The material below holds a span beginning at the line with "Within DFT-LDA, In2AgCuS2Se2" and ending at the line with "AlIn4Sb5 in I-4m2". Quote that span exactly, both ends included, and only that span.

*** RECORDS SUPPLIED

DFT results

Within DFT-LDA, In2AgCuS2Se2 in P1 (remark: doubtful: the gap is so narrow that the bands may be crossed or inverted) is found to have a calculated band gap of 0.0 eV.
Within r2SCAN meta-GGA, RbScTe2 in R3m is found to have a calculated band gap of 1.2 eV.
AlIn4Sb5 in I-4m2 was studied in HSE06 hybrid DFT, where its calculated band gap equals 0.6 eV.
CsHO in Cmc21 (-1.5% biaxial strain in the (001) plane) was studied in DFT (PBEsol), where its calculated band gap equals 3.9 eV.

******

• _SOLUTION_
Within DFT-LDA, In2AgCuS2Se2 in P1 (remark: doubtful: the gap is so narrow that the bands may be crossed or inverted) is found to have a calculated band gap of 0.0 eV.
Within r2SCAN meta-GGA, RbScTe2 in R3m is found to have a calculated band gap of 1.2 eV.
AlIn4Sb5 in I-4m2 was studied in HSE06 hybrid DFT, where its calculated band gap equals 0.6 eV.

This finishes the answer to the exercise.